### THE TASK:
Write out the data below exactly, from its first line to the line containing "Task: estimate the PBE result for IrO4W", that line included.

──────────────────────────────

Q: What does PBEsol give for Ge2MnRe (001) (P21) (14.4 Å slab)?
A: The mean distance to the nearest neighbour is 2.393 Å, the distance between the film's outermost nuclei is 14.43 Å and the shortest distance between two atoms is 2.207 Å.

Task: estimate the rVV10 result for a sheet of BrFeMnP (Pmm2) (1-layer-thick film).
Answer: mean distance to the nearest neighbour 2.346 Å, height between the outermost atoms 3.265 Å, lattice constant a 3.307 Å and lattice constant b 3.808 Å

Task: estimate the PBE result for IrO4W (010) (Cmmm) (6.8 Å slab).
Answer: mean distance to the nearest neighbour 1.981 Å, distance between the film's outermost nuclei 6.082 Å and shortest distance between two atoms 1.958 Å

Task: estimate the PBEsol result for the (11-20) surface of Si2CGe (P3m1) (3.4 Å film).
Answer: mean distance to the nearest neighbour 1.983 Å, distance between the film's outermost nuclei 2.866 Å and shortest distance between two atoms 1.756 Å

Task: estimate the PBEsol result for the (110) surface of Sb4Se3Te3 (P-1) (14.0 Å film).
Answer: mean distance to the nearest neighbour 2.757 Å, distance between the film's outermost nuclei 13.45 Å and shortest distance between two atoms 2.620 Å

Task: estimate the PBEsol result for BaHfLa2O6 (001) (P21/c) (4.4 Å slab).
Answer: mean distance to the nearest neighbour 2.160 Å, distance between the film's outermost nuclei 3.658 Å and shortest distance between two atoms 2.107 Å

Task: estimate the PBE result for N3Ti2Zr (010) (Immm) (8.8 Å slab).
Answer: mean distance to the nearest neighbour 2.096 Å, distance between the film's outermost nuclei 6.646 Å and shortest distance between two atoms 2.023 Å

Task: estimate the PBEsol result for Ag2Ni3Sn2 (001) (C2/m) (14.9 Å slab).
Answer: mean distance to the nearest neighbour 2.519 Å, distance between the film's outermost nuclei 13.19 Å and shortest distance between two atoms 2.417 Å

Q: What does PBEsol give for the (110) surface of HfTaC2 (P4/mmm) (9.0 Å film)?
A: The mean distance to the nearest neighbour is 2.185 Å, the distance between the film's outermost nuclei is 6.849 Å and the shortest distance between two atoms is 2.061 Å.

Task: estimate the PBE result for the (100) surface of TiW4 (C2/m) (12.9 Å film).
Answer: mean distance to the nearest neighbour 2.640 Å, distance between the film's outermost nuclei 11.28 Å and shortest distance between two atoms 2.537 Å

Task: estimate the PBE result for Hg2LaMg (110) (Fm-3m) (7.9 Å slab).
Answer: mean distance to the nearest neighbour 3.153 Å, distance between the film's outermost nuclei 5.505 Å and shortest distance between two atoms 3.088 Å

Task: estimate the LDA result for AlN2Nb (11-20) (P-3m1) (4.3 Å slab).
Answer: mean distance to the nearest neighbour 1.967 Å, distance between the film's outermost nuclei 3.094 Å and shortest distance between two atoms 1.891 Å

Q: What does PBE give for C54-titanium disilicide (010) (6.2 Å slab)?
A: The mean distance to the nearest neighbour is 2.523 Å, the distance between the film's outermost nuclei is 5.203 Å and the shortest distance between two atoms is 2.490 Å.

Task: estimate the PBEsol result for zinc germanium nitride (010) (P21/c) (9.6 Å slab).
Answer: mean distance to the nearest neighbour 1.861 Å, distance between the film's outermost nuclei 8.092 Å and shortest distance between two atoms 1.744 Å

Q: What does PBE give for the (100) surface of CdSiO3 (C2/m) (6.7 Å film)?
A: The mean distance to the nearest neighbour is 1.767 Å, the distance between the film's outermost nuclei is 6.128 Å and the shortest distance between two atoms is 1.630 Å.

Q: What does PBE give for AsGaInSb (11-20) (R3m) (8.8 Å slab)?
A: The mean distance to the nearest neighbour is 2.606 Å, the distance between the film's outermost nuclei is 7.757 Å and the shortest distance between two atoms is 2.506 Å.

Q: What does PBE give for CoPW (001) (Pnma) (13.5 Å slab)?
A: The mean distance to the nearest neighbour is 2.257 Å, the distance between the film's outermost nuclei is 12.23 Å and the shortest distance between two atoms is 2.159 Å.

Task: estimate the PBEsol result for GaSbV (0001) (P3112) (4.6 Å slab).
Answer: mean distance to the nearest neighbour 2.514 Å, distance between the film's outermost nuclei 3.238 Å and shortest distance between two atoms 2.300 Å

Q: What does PBE give for Ge2N2O (010) (Cmc21) (11.7 Å slab)?
A: The mean distance to the nearest neighbour is 1.791 Å, the distance between the film's outermost nuclei is 10.36 Å and the shortest distance between two atoms is 1.734 Å.

Task: estimate the PBEsol result for silver cobalt oxide (11-20) (R-3m) (5.7 Å slab).
Answer: mean distance to the nearest neighbour 1.891 Å, distance between the film's outermost nuclei 4.184 Å and shortest distance between two atoms 1.810 Å

Q: What does PBE give for a (11-20) film of AuPd (t_film ≈ 7 Å, surface ∥ parent {110}_cubic, outermost Pd → Ag)?
A: The mean distance to the nearest neighbour is 2.841 Å, the height between the outermost atoms is 5.834 Å and the distance from a replaced site to the nearest atom of the rest of the film is 2.834 Å.

Q: What does PBEsol give for the (110) surface of B2 ScRu (Pm-3m) (11.2 Å film)?
A: The mean distance to the nearest neighbour is 2.705 Å, the distance between the film's outermost nuclei is 8.887 Å and the shortest distance between two atoms is 2.693 Å.

Task: estimate the PBEsol result for B1 indium nitride (001) (4.7 Å slab).
Answer: mean distance to the nearest neighbour 2.294 Å, distance between the film's outermost nuclei 2.320 Å and shortest distance between two atoms 2.294 Å

Q: What does PBEsol give for MnW (010) (Cmm2) (6.4 Å slab)?
A: The mean distance to the nearest neighbour is 2.502 Å, the distance between the film's outermost nuclei is 4.310 Å and the shortest distance between two atoms is 2.424 Å.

──────────────────────────────

### TASK RESPONSE:
Q: What does PBEsol give for Ge2MnRe (001) (P21) (14.4 Å slab)?
A: The mean distance to the nearest neighbour is 2.393 Å, the distance between the film's outermost nuclei is 14.43 Å and the shortest distance between two atoms is 2.207 Å.

Task: estimate the rVV10 result for a sheet of BrFeMnP (Pmm2) (1-layer-thick film).
Answer: mean distance to the nearest neighbour 2.346 Å, height between the outermost atoms 3.265 Å, lattice constant a 3.307 Å and lattice constant b 3.808 Å

Task: estimate the PBE result for IrO4W (010) (Cmmm) (6.8 Å slab).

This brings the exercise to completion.